What is needed
Nothing outside the range below should be printed. Output exactly the lines from the line with "Na3BP2 (P21/c), relaxed" to the line with "P4O7Se (P-1), relaxed", both included.

Entries provided
Relaxed crystal structures

C5H11PN2F4 (P-1), relaxed in r2SCAN+rVV10:
{"group": "P-1", "cell": {"a": 7.147, "b": 7.329, "c": 8.393, "alpha": 75.88, "beta": 77.75, "gamma": 62.92}, "sites": [["C", "2i", 0.0632, 0.4501, 0.2526], ["C", "2i", 0.1027, 0.2019, 0.722], ["C", "2i", 0.2283, 0.659, 0.612], ["C", "2i", 0.2633, 0.6695, 0.1307], ["C", "2i", 0.2537, 0.3025, 0.6441], ["H", "2i", 0.0629, 0.1421, 0.6332], ["H", "2i", 0.1158, 0.8201, 0.607], ["H", "2i", 0.161, 0.0775, 0.8262], ["H", "2i", 0.2264, 0.7573, 0.0074], ["H", "2i", 0.2863, 0.7654, 0.1989], ["H", "2i", 0.3158, 0.6365, 0.4894], ["H", "2i", 0.3111, 0.2864, 0.5148], ["H", "2i", 0.3395, 0.6204, 0.6996], ["H", "2i", 0.4061, 0.5281, 0.1208], ["H", "2i", 0.3898, 0.2433, 0.7123], ["H", "2i", 0.4069, 0.0154, 0.1199], ["P", "2i", 0.262, 0.1984, 0.1774], ["N", "2i", 0.0875, 0.6248, 0.2186], ["N", "2i", 0.123, 0.5224, 0.6589], ["F", "2i", 0.0655, 0.1818, 0.1191], ["F", "2i", 0.2264, 0.0656, 0.3621], ["F", "2i", 0.2929, 0.3375, -0.0039], ["F", "2i", 0.454, 0.2193, 0.2409]]}

P3N3Br3F3 (Cmc21), relaxed in r2SCAN+rVV10:
{"group": "Cmc2_1", "cell": {"a": 12.304, "b": 9.885, "c": 7.771}, "sites": [["P", "4a", 0, 0.1591, 0], ["P", "8b", 0.112, 0.2985, 0.2485], ["N", "4a", 0, 0.346, 0.3283], ["N", "8b", 0.1098, 0.191, 0.0973], ["Br", "4a", 0, 0.2457, 0.7442], ["Br", "8b", 0.2127, 0.4693, 0.1812], ["F", "4a", 0, 0.0065, 0.9555], ["F", "8b", 0.1803, 0.2364, 0.3957]]}

Na3BP2 (P21/c), relaxed in HSE06+D3:
{"group": "P2_1/c", "cell": {"a": 6.799, "b": 9.08, "c": 9.012, "beta": 111.66}, "sites": [["Na", "4e", 0.2222, 0.0162, 0.388], ["Na", "4e", 0.2442, 0.0649, 0.9779], ["Na", "4e", 0.2613, 0.7151, 0.1791], ["B", "4e", 0.2231, 0.1754, 0.682], ["P", "4e", 0.0065, 0.7154, 0.3625], ["P", "4e", 0.4462, 0.0596, 0.73]]}

P4O7Se (P-1), relaxed in r2SCAN+rVV10:
{"group": "P-1", "cell": {"a": 6.68, "b": 7.15, "c": 8.168, "alpha": 93.58, "beta": 104.96, "gamma": 94.52}, "sites": [["P", "2i", 0.1312, 0.2738, 0.2675], ["P", "2i", 0.2047, 0.0227, 0.8601], ["P", "2i", 0.2369, 0.7527, 0.6021], ["P", "2i", 0.2796, 0.6438, 0.9461], ["O", "2i", -0.0086, 0.7088, 0.5763], ["O", "2i", 0.0342, 0.0504, 0.192], ["O", "2i", 0.0259, 0.6166, 0.8742], ["O", "2i", 0.2538, 0.2202, 0.922], ["O", "2i", 0.2767, 0.9674, 0.6921], ["O", "2i", 0.3095, 0.8795, 0.9882], ["O", "2i", 0.3381, 0.6363, 0.7586], ["Se", "2i", 0.3462, 0.7189, 0.3934]]}

(NH4)2(H3PO4)(SO4) (Pc), relaxed in r2SCAN+rVV10:
{"group": "Pc", "cell": {"a": 7.294, "b": 7.438, "c": 9.264, "beta": 127.01}, "sites": [["N", "2a", 0, 0.0747, 0], ["N", "2a", 0.1963, 0.4188, 0.4278], ["H", "2a", 0.103, 0.0668, 0.1399], ["H", "2a", 0.0928, 0.043, 0.9529], ["H", "2a", 0.1067, 0.451, 0.4773], ["H", "2a", 0.0953, 0.4431, 0.2904], ["H", "2a", 0.2407, 0.2848, 0.4459], ["H", "2a", 0.3406, 0.4963, 0.4904], ["H", "2a", 0.4947, 0.2896, 0.8198], ["H", "2a", 0.5734, 0.2492, 0.1915], ["H", "2a", 0.704, 0.153, 0.6083], ["H", "2a", 0.8705, 0.0175, 0.4482], ["H", "2a", 0.9352, 0.2027, 0.9639], ["P", "2a", 0.4614, 0.0722, 0.9614], ["S", "2a", 0.7326, 0.4227, 0.469], ["O", "2a", 0.2638, 0.0559, 0.3793], ["O", "2a", 0.4377, 0.233, 0.057], ["O", "2a", 0.4684, 0.1537, 0.8092], ["O", "2a", 0.51, 0.4913, 0.8297], ["O", "2a", 0.6983, 0.015, 0.6069], ["O", "2a", 0.7313, 0.3524, 0.6184], ["O", "2a", 0.7683, 0.27, 0.3838], ["O", "2a", 0.9236, 0.4473, 0.0435]]}

(NH4)2(H3PO4)(SO4) (P21), relaxed in r2SCAN+rVV10:
{"group": "P2_1", "cell": {"a": 7.284, "b": 7.55, "c": 8.817, "beta": 123.59}, "sites": [["P", "2a", 0.8104, 0.061, 0.9678], ["O", "2a", 0.6126, 0.9404, 0.8824], ["O", "2a", 0.7841, 0.2002, 0.0899], ["O", "2a", 0.7931, 0.1735, 0.8088], ["O", "2a", 0.0353, 0.9763, 0.0811], ["H", "2a", 0.9264, 0.2318, 0.2011], ["H", "2a", 0.8753, 0.2905, 0.8552], ["S", "2a", 0.1366, 0.4238, 0.4942], ["O", "2a", 0.921, 0.508, 0.3756], ["O", "2a", 0.1385, 0.3409, 0.658], ["O", "2a", 0.1709, 0.2801, 0.4016], ["O", "2a", 0.316, 0.5527, 0.5782], ["H", "2a", 0.1052, 0.209, 0.6381], ["N", "2a", 0.3729, 0.0811, 0.0355], ["H", "2a", 0.5028, 0.0506, 0.1644], ["H", "2a", 0.4034, 0.028, 0.9444], ["H", "2a", 0.2313, 1.0313, 1.0197], ["H", "2a", 0.3661, 0.2181, 1.0309], ["N", "2a", 0.6235, 0.4246, 0.4903], ["H", "2a", 0.5208, 0.463, 0.5297], ["H", "2a", 0.5387, 0.4325, 0.3482], ["H", "2a", 0.6739, 0.2971, 0.5303], ["H", "2a", 0.756, 0.5075, 0.5489]]}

Task answer
Na3BP2 (P21/c), relaxed in HSE06+D3:
{"group": "P2_1/c", "cell": {"a": 6.799, "b": 9.08, "c": 9.012, "beta": 111.66}, "sites": [["Na", "4e", 0.2222, 0.0162, 0.388], ["Na", "4e", 0.2442, 0.0649, 0.9779], ["Na", "4e", 0.2613, 0.7151, 0.1791], ["B", "4e", 0.2231, 0.1754, 0.682], ["P", "4e", 0.0065, 0.7154, 0.3625], ["P", "4e", 0.4462, 0.0596, 0.73]]}

P4O7Se (P-1), relaxed in r2SCAN+rVV10:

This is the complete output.